• Work order: Below are several records. Retype exactly those lines running from the one with "NaCd2InSe3S (Cm) was" through the one with "Sn3PbGe2Si2 (C2) was", end lines included, and no others.

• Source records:
================================

SrCdSn2O6 (R3) was studied in DFT (PBEsol), where its polycrystalline transverse sound velocity equals 2.702 km s⁻¹ and its Debye temperature from elastic constants equals 375.9 K.
Within DFT (PBEsol), Nb2WMo (Pmmm) is found to have a polycrystalline transverse sound velocity of 2.705 km s⁻¹ and a Debye temperature from elastic constants of 356.4 K.
Within PET-OMAD-S (machine-learned potential), CaMgScAg3 (I4/mmm) is found to have a polycrystalline transverse sound velocity of 1.611 km s⁻¹ and a Debye temperature from elastic constants of 197.9 K.
AlScIn2N4 (Cm) was studied in DFT (PBEsol), where its polycrystalline transverse sound velocity equals 4.191 km s⁻¹ and its Debye temperature from elastic constants equals 619.1 K.
BaAgAuF6 (C2) was studied in DFT (PBEsol), where its polycrystalline transverse sound velocity equals 1.280 km s⁻¹ and its Debye temperature from elastic constants equals 167.0 K.
Within DFT (PBEsol), MgCdPbSiPAs3 (P1) is found to have a polycrystalline transverse sound velocity of 2.177 km s⁻¹ and a Debye temperature from elastic constants of 246.3 K.
Within HISS, CaAlGaPo4 (I222) is found to have a polycrystalline transverse sound velocity of 1.310 km s⁻¹ and a Debye temperature from elastic constants of 134.5 K.
Within DFT (PBEsol), Pb2BiInS5 (Cmc21) is found to have a polycrystalline transverse sound velocity of 1.700 km s⁻¹ and a Debye temperature from elastic constants of 195.9 K.
Within DFT (PBEsol), Cd2MgSeTe2 (Imm2) is found to have a polycrystalline transverse sound velocity of 1.644 km s⁻¹ and a Debye temperature from elastic constants of 174.3 K.
Sc2NiPtSb2 (P-4m2) was studied in r2SCAN meta-GGA, where its polycrystalline transverse sound velocity equals 2.827 km s⁻¹ and its Debye temperature from elastic constants equals 344.1 K.
MgGaAlSe2Te2 (C2) was studied in DFT (PBEsol), where its polycrystalline transverse sound velocity equals 1.955 km s⁻¹ and its Debye temperature from elastic constants equals 212.9 K.
Mg2SiGeO6 (C2/m) was studied in DFT (PBEsol), where its polycrystalline transverse sound velocity equals 4.501 km s⁻¹ and its Debye temperature from elastic constants equals 727.7 K.
AgCuIn2Se2S2 (P1) was studied in MACE-MPA-0 (machine-learned potential), where its polycrystalline transverse sound velocity equals 1.736 km s⁻¹ and its Debye temperature from elastic constants equals 198.3 K.
SrCa2SSe2 (Immm) was studied in DFT (PBEsol), where its polycrystalline transverse sound velocity equals 2.981 km s⁻¹ and its Debye temperature from elastic constants equals 333.1 K.
Within HISS, SrCaLa4In2N2 (I4/mmm) is found to have a polycrystalline transverse sound velocity of 2.880 km s⁻¹ and a Debye temperature from elastic constants of 316.3 K.
BaCa2Si6 (R-3) was studied in PET-OMAD-S (machine-learned potential), where its polycrystalline transverse sound velocity equals 3.244 km s⁻¹ and its Debye temperature from elastic constants equals 382.0 K.
Within DFT (PBEsol), MgZn2AsClI2 (Pm) is found to have a polycrystalline transverse sound velocity of 1.634 km s⁻¹ and a Debye temperature from elastic constants of 176.4 K.
Within DFT (PBEsol), Cu2HgSiSe3S (Cm) is found to have a polycrystalline transverse sound velocity of 2.070 km s⁻¹ and a Debye temperature from elastic constants of 250.0 K.
Within MACE-MPA-0 (machine-learned potential), CoCuNi2 (P2/m) is found to have a polycrystalline transverse sound velocity of 3.130 km s⁻¹ and a Debye temperature from elastic constants of 465.8 K.
NaCd2InSe3S (Cm) was studied in PET-MAD-S 1.6 (machine-learned potential), where its polycrystalline transverse sound velocity equals 1.585 km s⁻¹ and its Debye temperature from elastic constants equals 174.0 K.
KRbCl2F2 (Cmcm) was studied in DFT (PBEsol), where its polycrystalline transverse sound velocity equals 1.758 km s⁻¹ and its Debye temperature from elastic constants equals 206.1 K.
Sn3PbGe2Si2 (C2) was studied in PET-OMAD-S (machine-learned potential), where its polycrystalline transverse sound velocity equals 2.027 km s⁻¹ and its Debye temperature from elastic constants equals 221.9 K.
Within DFT (PBEsol), ordered Ga0.2Al0.8Sb (I-4m2) is found to have a polycrystalline transverse sound velocity of 2.561 km s⁻¹ and a Debye temperature from elastic constants of 275.8 K.
Cs2SCl4IBr (I4mm) was studied in DFT (PBEsol), where its polycrystalline transverse sound velocity equals 1.280 km s⁻¹ and its Debye temperature from elastic constants equals 134.5 K.
Within DFT (PBEsol), LaInSe2 (P21/m) is found to have a polycrystalline transverse sound velocity of 2.235 km s⁻¹ and a Debye temperature from elastic constants of 250.4 K.
Ca4Cu4SbAs3 (I4mm) was studied in SevenNet-l3i5 (machine-learned potential), where its polycrystalline transverse sound velocity equals 2.096 km s⁻¹ and its Debye temperature from elastic constants equals 254.5 K.
Within DFT-LDA, Y2SSe2 (Immm) is found to have a polycrystalline transverse sound velocity of 2.421 km s⁻¹ and a Debye temperature from elastic constants of 271.1 K.
Na2SiS3 (Cmc21) was studied in DFT (PBEsol), where its polycrystalline transverse sound velocity equals 2.416 km s⁻¹ and its Debye temperature from elastic constants equals 280.8 K.
Mg4ZnCdS6 (C2/m) was studied in r2SCAN meta-GGA, where its polycrystalline transverse sound velocity equals 3.633 km s⁻¹ and its Debye temperature from elastic constants equals 459.6 K.
Within r2SCAN meta-GGA, iron thiogermanate (Fe2GeS4) (I-42m) is found to have a polycrystalline transverse sound velocity of 2.524 km s⁻¹ and a Debye temperature from elastic constants of 304.0 K.
Within EAM (force field), ZrPd4Pt4 (Cm) is found to have a polycrystalline transverse sound velocity of 1.564 km s⁻¹ and a Debye temperature from elastic constants of 210.8 K.
Within HSE06 hybrid DFT, CdSbO2I (P21/m) is found to have a polycrystalline transverse sound velocity of 1.557 km s⁻¹ and a Debye temperature from elastic constants of 189.1 K.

================================

• Written reply:
NaCd2InSe3S (Cm) was studied in PET-MAD-S 1.6 (machine-learned potential), where its polycrystalline transverse sound velocity equals 1.585 km s⁻¹ and its Debye temperature from elastic constants equals 174.0 K.
KRbCl2F2 (Cmcm) was studied in DFT (PBEsol), where its polycrystalline transverse sound velocity equals 1.758 km s⁻¹ and its Debye temperature from elastic constants equals 206.1 K.
Sn3PbGe2Si2 (C2) was studied in PET-OMAD-S (machine-learned potential), where its polycrystalline transverse sound velocity equals 2.027 km s⁻¹ and its Debye temperature from elastic constants equals 221.9 K.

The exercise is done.